Problem to solve
Where in the entries below does "formation" appear? Copy every line that has it.

━━━━━━

Calculated properties

DFT-r2SCAN predicts that Cs₄K₂CuSi₂O₈ (space group P4₂/mnm, No. 136) (at 300 K) has a lattice thermal conductivity κL of 0.96 W m-1 K-1, a κL (isotopically pure) of 0.97 W m-1 K-1, a lattice thermal conductivity at a crystallite size of 100 nm of 0.84 W m-1 K-1, a lattice component of thermal diffusivity of 0.57 mm²/s, a CV per unit volume of 1.69 MJ/(m³ K) and an anharmonic phonon linewidth as a percentage of phonon frequency (weighted by heat capacity) of 5.0. r²SCAN+rVV10 predicts that RbBaPS4 (space group Pnma) (at 300 K) has a lattice thermal conductivity κL of 0.43 W m-1 K-1, a κL (isotopically pure) of 0.43 W m-1 K-1, a lattice thermal conductivity at a crystallite size of 100 nm of 0.40 W m-1 K-1, a lattice component of thermal diffusivity of 0.32 mm²/s, a CV per unit volume of 1.34 MJ/(m³ K) and an anharmonic phonon linewidth as a percentage of phonon frequency (weighted by heat capacity) of 7.9. r²SCAN+rVV10 predicts that BaMgSe₂ (space group Pnma, No. 62) (at 300 K) has a lattice thermal conductivity κL of 1.3 W m-1 K-1, a κL (isotopically pure) of 1.3 W m-1 K-1, a lattice thermal conductivity at a crystallite size of 100 nm of 1.1 W m-1 K-1, a lattice component of thermal diffusivity of 0.91 mm²/s, a CV per unit volume of 1.41 MJ/(m³ K) and an anharmonic phonon linewidth as a percentage of phonon frequency (weighted by heat capacity) of 4.0. r²SCAN+rVV10 gives MgCd₂ZnTe₄ (space group I4̄, No. 82) (at 300 K) a κL along a of 4.8 W m-1 K-1, a LTC along the b-axis of 4.8 W m-1 K-1 and a c-axis lattice thermal conductivity of 4.4 W m-1 K-1. DFT-r2SCAN gives Al2WO6 (space group P42/mnm) (at 300 K) a κL along a of 15 W m-1 K-1, a LTC along the b-axis of 15 W m-1 K-1 and a c-axis lattice thermal conductivity of 12 W m-1 K-1. r²SCAN+rVV10 predicts that Ba₂AgBi (space group Fm3̄m, No. 225) (at 300 K) has a lattice thermal conductivity κL of 1.1 W m-1 K-1, a κL (isotopically pure) of 1.1 W m-1 K-1, a lattice thermal conductivity at a crystallite size of 100 nm of 0.95 W m-1 K-1, a lattice component of thermal diffusivity of 0.98 mm²/s, a CV per unit volume of 1.13 MJ/(m³ K) and an anharmonic phonon linewidth as a percentage of phonon frequency (weighted by heat capacity) of 3.7. DFT-r2SCAN predicts that Ba₂TaMoN₅ (space group Cmc2₁, No. 36) (at 600 K) has a κL along a of 3.0 W m-1 K-1, a LTC along the b-axis of 0.95 W m-1 K-1 and a c-axis lattice thermal conductivity of 1.1 W m-1 K-1. r²SCAN+rVV10 gives Ba3SmInS6 (space group R-3c) (at 300 K) a κL along a of 1.7 W m-1 K-1, a LTC along the b-axis of 1.7 W m-1 K-1 and a c-axis lattice thermal conductivity of 2.5 W m-1 K-1. r²SCAN+rVV10 gives Cd₂Sn₂Sb₃P (space group C2, No. 5) (at 300 K) a lattice thermal conductivity κL of 4.4 W m-1 K-1, a κL (isotopically pure) of 4.4 W m-1 K-1, a lattice thermal conductivity at a crystallite size of 100 nm of 2.0 W m-1 K-1, a lattice component of thermal diffusivity of 3.5 mm²/s, a CV per unit volume of 1.24 MJ/(m³ K) and an anharmonic phonon linewidth as a percentage of phonon frequency (weighted by heat capacity) of 1.6. DFT-r2SCAN gives YIn(AsO₄)₂ (space group I4̄m2, No. 119) (at 600 K) a κL along a of 2.7 W m-1 K-1, a LTC along the b-axis of 2.7 W m-1 K-1 and a c-axis lattice thermal conductivity of 3.5 W m-1 K-1. r²SCAN+U predicts that ScGa₂MoO₆ (space group C2/c, No. 15) (at 300 K) has a κL along a of 16 W m-1 K-1, a LTC along the b-axis of 19 W m-1 K-1 and a c-axis lattice thermal conductivity of 26 W m-1 K-1. r²SCAN+rVV10 predicts that Sr₃Ga₂Sb₄ (space group C2/c, No. 15) (at 300 K) has a lattice thermal conductivity κL of 1.3 W m-1 K-1, a κL (isotopically pure) of 1.3 W m-1 K-1, a lattice thermal conductivity at a crystallite size of 100 nm of 0.98 W m-1 K-1, a lattice component of thermal diffusivity of 1.0 mm²/s, a CV per unit volume of 1.25 MJ/(m³ K) and an anharmonic phonon linewidth as a percentage of phonon frequency (weighted by heat capacity) of 1.9. DFT-r2SCAN predicts that BaSn(PO4)2 (space group P-3) (at 300 K) has a κL along a of 2.8 W m-1 K-1, a LTC along the b-axis of 2.8 W m-1 K-1 and a c-axis lattice thermal conductivity of 1.5 W m-1 K-1. DFT-r2SCAN predicts that CdSiAsP (space group I212121) (at 600 K) has a lattice thermal conductivity κL of 3.9 W m-1 K-1, a κL (isotopically pure) of 3.9 W m-1 K-1, a lattice thermal conductivity at a crystallite size of 100 nm of 1.8 W m-1 K-1, a lattice component of thermal diffusivity of 2.2 mm²/s, a CV per unit volume of 1.78 MJ/(m³ K) and an anharmonic phonon linewidth as a percentage of phonon frequency (weighted by heat capacity) of 2.3. DFT-r2SCAN gives CuMnCrS₄ (space group Imma, No. 74) (at 600 K) (remark: metallic, and in good metals electrons carry most of the heat; the lattice part leaves out scattering by electrons, so may be too high) a lattice thermal conductivity κL of 6.8 W m-1 K-1, a κL (isotopically pure) of 6.8 W m-1 K-1, a lattice thermal conductivity at a crystallite size of 100 nm of 3.8 W m-1 K-1, a lattice component of thermal diffusivity of 2.9 mm²/s, a CV per unit volume of 2.36 MJ/(m³ K) and an anharmonic phonon linewidth as a percentage of phonon frequency (weighted by heat capacity) of 2.2. DFT-r2SCAN gives PdSnF₆ (space group P3̄1c, No. 163) (at 600 K) a lattice thermal conductivity κL of 2.1 W m-1 K-1, a κL (isotopically pure) of 2.1 W m-1 K-1, a lattice thermal conductivity at a crystallite size of 100 nm of 1.8 W m-1 K-1, a lattice component of thermal diffusivity of 0.72 mm²/s, a CV per unit volume of 2.87 MJ/(m³ K) and an anharmonic phonon linewidth as a percentage of phonon frequency (weighted by heat capacity) of 7.0. r²SCAN+rVV10 predicts that MgCd₂Se₂S (space group Cmc2₁, No. 36) (at 300 K) has a κL along a of 3.8 W m-1 K-1, a LTC along the b-axis of 4.1 W m-1 K-1 and a c-axis lattice thermal conductivity of 4.4 W m-1 K-1. DFT-r2SCAN gives CaInAlS₄ (space group Cmcm, No. 63) (at 300 K) a κL along a of 4.7 W m-1 K-1, a LTC along the b-axis of 3.1 W m-1 K-1 and a c-axis lattice thermal conductivity of 6.9 W m-1 K-1. DFT-r2SCAN predicts that disilicon dinitride oxide (space group Cmc2₁, No. 36) (at 600 K) has a lattice thermal conductivity κL of 37 W m-1 K-1, a κL (isotopically pure) of 38 W m-1 K-1, a lattice thermal conductivity at a crystallite size of 100 nm of 20 W m-1 K-1, a lattice component of thermal diffusivity of 13 mm²/s, a CV per unit volume of 2.86 MJ/(m³ K) and an anharmonic phonon linewidth as a percentage of phonon frequency (weighted by heat capacity) of 0.85. DFT-r2SCAN gives ZnV2O6 (space group Pbcn) (at 300 K) a lattice thermal conductivity κL of 3.2 W m-1 K-1, a κL (isotopically pure) of 3.2 W m-1 K-1, a lattice thermal conductivity at a crystallite size of 100 nm of 2.7 W m-1 K-1, a lattice component of thermal diffusivity of 1.0 mm²/s, a CV per unit volume of 3.02 MJ/(m³ K) and an anharmonic phonon linewidth as a percentage of phonon frequency (weighted by heat capacity) of 2.9. DFT-r2SCAN gives Ba2RhTaO6 (space group P63/mmc) (at 600 K) a lattice thermal conductivity κL of 2.7 W m-1 K-1, a κL (isotopically pure) of 2.7 W m-1 K-1, a lattice thermal conductivity at a crystallite size of 100 nm of 2.3 W m-1 K-1, a lattice component of thermal diffusivity of 0.95 mm²/s, a CV per unit volume of 2.82 MJ/(m³ K) and an anharmonic phonon linewidth as a percentage of phonon frequency (weighted by heat capacity) of 2.9. r²SCAN+rVV10 gives Ga₂SbAs (space group I4̄2d, No. 122) (at 600 K) a lattice thermal conductivity κL of 9.8 W m-1 K-1, a κL (isotopically pure) of 9.8 W m-1 K-1, a lattice thermal conductivity at a crystallite size of 100 nm of 5.1 W m-1 K-1, a lattice component of thermal diffusivity of 6.1 mm²/s, a CV per unit volume of 1.61 MJ/(m³ K) and an anharmonic phonon linewidth as a percentage of phonon frequency (weighted by heat capacity) of 1.2. DFT-r2SCAN gives CdGaON (space group Pca2₁, No. 29) (at 300 K) a lattice thermal conductivity κL of 14 W m-1 K-1, a κL (isotopically pure) of 15 W m-1 K-1, a lattice thermal conductivity at a crystallite size of 100 nm of 6.9 W m-1 K-1, a lattice component of thermal diffusivity of 5.8 mm²/s, a CV per unit volume of 2.41 MJ/(m³ K) and an anharmonic phonon linewidth as a percentage of phonon frequency (weighted by heat capacity) of 0.96. DFT-r2SCAN predicts that BaY₂GeN₄ (space group Cmcm, No. 63) (at 300 K) has a lattice thermal conductivity κL of 7.5 W m-1 K-1, a κL (isotopically pure) of 7.6 W m-1 K-1, a lattice thermal conductivity at a crystallite size of 100 nm of 4.7 W m-1 K-1, a lattice component of thermal diffusivity of 3.4 mm²/s, a CV per unit volume of 2.18 MJ/(m³ K) and an anharmonic phonon linewidth as a percentage of phonon frequency (weighted by heat capacity) of 1.7.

Simulation summary

formula, space group, case, theory, surface energy γ [J m-2]
Li2Ru4Ga3, I4/mmm, (001) surface, r2SCAN+rVV10, 0.48
trigonal GeSi4Cl2(0001), P-3m1, -, r2SCAN+D4, 0.08
Rb4Nb4SbO6(B2O5)3(BO3), P1, (100) surface, DFT (r2SCAN), 0.28
rhombohedral Zr8In3N9(0001), R-3m, -, DFT (r2SCAN), 0.30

{"compound": "initially unpassivated rhodium (111) surface with hydrogen adsorbed to an areal density of 12.1 atoms/nm²", "system": "0.75 nm² cell", "method": "r2SCAN+rVV10", "remark": "from a provisional projection; its electronic state is in doubt; r2SCAN+rVV10's magnetism here may be an artefact", "mean H-Rh ICOHP (added H bonded to 3 Rh, in an fcc hollow) [eV]": -1.63, "mean H-Rh bond order ICOBI (added H bonded to 3 Rh, in an fcc hollow)": 0.24}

Calculated properties

Crystal  Space group  Case  Theory  Remark  Result
silicon (Si)  -  substitutional In adjacent to the Si self-interstitial  r²SCAN  at or just beyond a band edge in HSE06  transition level ε(-/0) measured from the VBM 0.88 eV
BaCo₃O₆  C2/m  (001) surface, a half-occupied layer of Ba termination above 3 O  r²SCAN+U  -  filled surface-state level above E_v 0.14 eV; unoccupied surface-state position below the conduction band edge 0.33 eV; direction-averaged surface stress (tensile positive) -0.2 N/m
BiScCl₆  C2  -  HSE  -  calculated band gap of the monolayer 5.06 eV
epsilon-dititanium nitride  -  isolated Al impurity  r²SCAN  it replaces Ti  enthalpy of dissolution per solute atom at saturation 2.34 eV; relaxation volume ΔV_rel -1.8 Å³ per solute atom
Ba₂RhO₄  I4/mmm  (001) surface, O termination above Ba  r²SCAN  -  E_vac − E_F 2.60 eV
Eu2Co12P7  P-6  (10-10) surface, ending in CoP over Co  r²SCAN  -  E_vac − E_F 4.52 eV
La₁₁V₄O₂₆  P1̄  (010) surface, O termination above O and O  r²SCAN  -  direction-averaged surface stress (tensile positive) 0.7 N/m
chlorargyrite (silver(I) chloride)  -  (100) surface, AgCl termination above AgCl  r²SCAN  -  surface formation energy 0.21 J m⁻²
beta-antimony(III) oxide  -  Te-on-Sb substitution, in the growth that favours it most  r²SCAN with HSE06 band edges  -  E_f(q = +1, E_F = E_VBM) -0.72 eV; E_f(q = -1, E_F = E_VBM) 3.63 eV; E_f(q = -2, E_F = E_VBM) 5.78 eV; E_f(q = -3, E_F = E_VBM) 7.65 eV
SrY₂Si₃O₁₀  P1̄  neutral Sr vacancy, Sr-rich  r²SCAN  -  defect formation energy 11.06 eV
In₂(CN₂)₃  R3̄c  In on the N site  r²SCAN with HSE06 band edges  -  ZPL position for electron capture by a center of charge +4 1.94 eV; reorganisation energy λ for electron capture by a centre of charge +4 0.63 eV; average vibrational quantum for electron capture by a centre of charge +4 33 meV; lower bound to the Huang-Rhys S factor for electron capture at a centre in charge state +4 19.0; classical barrier for electron capture by multiphonon emission at a center of charge +4 0.69 eV; peak emission energy E_em for electron capture at charge +4 (if radiative) 1.31 eV
TmMoO4F  C2/m  -  r²SCAN  -  minimum molybdenum–oxygen bond distance d_min 1.74 angstrom; minimum thulium–fluorine bond distance d_min 2.14 angstrom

━━━━━━

Written solution
chlorargyrite (silver(I) chloride)  -  (100) surface, AgCl termination above AgCl  r²SCAN  -  surface formation energy 0.21 J m⁻²
SrY₂Si₃O₁₀  P1̄  neutral Sr vacancy, Sr-rich  r²SCAN  -  defect formation energy 11.06 eV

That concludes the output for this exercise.